### About this task
From the listing below, return each line that includes "passed".

### Raw data

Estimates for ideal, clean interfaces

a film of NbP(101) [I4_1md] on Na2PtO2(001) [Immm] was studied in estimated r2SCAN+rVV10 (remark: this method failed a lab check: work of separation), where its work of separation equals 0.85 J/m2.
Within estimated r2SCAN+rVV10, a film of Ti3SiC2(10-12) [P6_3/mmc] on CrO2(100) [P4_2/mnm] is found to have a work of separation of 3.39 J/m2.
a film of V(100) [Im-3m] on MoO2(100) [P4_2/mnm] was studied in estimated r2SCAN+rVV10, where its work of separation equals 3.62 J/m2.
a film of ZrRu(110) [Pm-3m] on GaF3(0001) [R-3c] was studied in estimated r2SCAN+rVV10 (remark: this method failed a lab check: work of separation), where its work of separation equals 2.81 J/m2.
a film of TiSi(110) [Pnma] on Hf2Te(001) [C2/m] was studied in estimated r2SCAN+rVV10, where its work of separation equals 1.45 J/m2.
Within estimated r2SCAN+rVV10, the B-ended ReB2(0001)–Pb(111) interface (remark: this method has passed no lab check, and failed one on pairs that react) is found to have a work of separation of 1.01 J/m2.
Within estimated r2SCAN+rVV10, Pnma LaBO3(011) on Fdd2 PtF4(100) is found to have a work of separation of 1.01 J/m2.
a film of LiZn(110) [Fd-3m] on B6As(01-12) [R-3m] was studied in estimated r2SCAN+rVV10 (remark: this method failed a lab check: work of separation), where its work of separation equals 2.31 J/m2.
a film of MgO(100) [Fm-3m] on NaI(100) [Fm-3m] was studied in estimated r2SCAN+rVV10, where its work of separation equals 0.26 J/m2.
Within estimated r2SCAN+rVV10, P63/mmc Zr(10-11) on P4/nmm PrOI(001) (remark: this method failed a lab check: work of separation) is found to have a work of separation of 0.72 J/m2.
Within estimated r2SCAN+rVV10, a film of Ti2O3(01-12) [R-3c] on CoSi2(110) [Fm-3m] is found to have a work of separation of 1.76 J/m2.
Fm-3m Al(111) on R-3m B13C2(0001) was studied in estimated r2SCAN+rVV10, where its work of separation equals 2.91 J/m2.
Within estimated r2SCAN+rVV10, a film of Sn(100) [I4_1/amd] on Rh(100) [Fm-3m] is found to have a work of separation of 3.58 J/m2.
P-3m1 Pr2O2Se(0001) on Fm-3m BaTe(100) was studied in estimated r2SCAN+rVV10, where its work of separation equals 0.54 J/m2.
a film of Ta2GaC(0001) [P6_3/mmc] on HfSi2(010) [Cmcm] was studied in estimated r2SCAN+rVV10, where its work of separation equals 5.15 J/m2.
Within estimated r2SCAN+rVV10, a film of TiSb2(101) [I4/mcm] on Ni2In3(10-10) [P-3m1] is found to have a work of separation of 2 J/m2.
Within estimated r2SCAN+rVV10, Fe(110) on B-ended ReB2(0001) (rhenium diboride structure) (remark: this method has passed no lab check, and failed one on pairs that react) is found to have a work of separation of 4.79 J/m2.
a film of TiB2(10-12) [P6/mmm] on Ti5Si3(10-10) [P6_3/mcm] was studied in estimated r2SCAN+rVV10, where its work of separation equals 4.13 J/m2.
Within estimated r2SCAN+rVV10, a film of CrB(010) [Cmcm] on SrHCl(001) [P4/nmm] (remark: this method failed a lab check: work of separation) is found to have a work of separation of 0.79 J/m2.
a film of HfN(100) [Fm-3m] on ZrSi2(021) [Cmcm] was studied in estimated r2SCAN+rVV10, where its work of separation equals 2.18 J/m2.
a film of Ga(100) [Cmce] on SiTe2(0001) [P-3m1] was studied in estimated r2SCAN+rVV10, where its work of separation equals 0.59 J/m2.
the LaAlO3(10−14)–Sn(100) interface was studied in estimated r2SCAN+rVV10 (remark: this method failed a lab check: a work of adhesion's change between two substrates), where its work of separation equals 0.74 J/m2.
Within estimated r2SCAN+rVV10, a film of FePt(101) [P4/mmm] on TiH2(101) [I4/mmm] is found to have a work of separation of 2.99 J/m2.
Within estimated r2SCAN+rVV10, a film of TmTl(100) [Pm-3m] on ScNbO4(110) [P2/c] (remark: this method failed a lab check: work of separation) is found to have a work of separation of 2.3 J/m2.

### Written solution
Within estimated r2SCAN+rVV10, the B-ended ReB2(0001)–Pb(111) interface (remark: this method has passed no lab check, and failed one on pairs that react) is found to have a work of separation of 1.01 J/m2.
Within estimated r2SCAN+rVV10, Fe(110) on B-ended ReB2(0001) (rhenium diboride structure) (remark: this method has passed no lab check, and failed one on pairs that react) is found to have a work of separation of 4.79 J/m2.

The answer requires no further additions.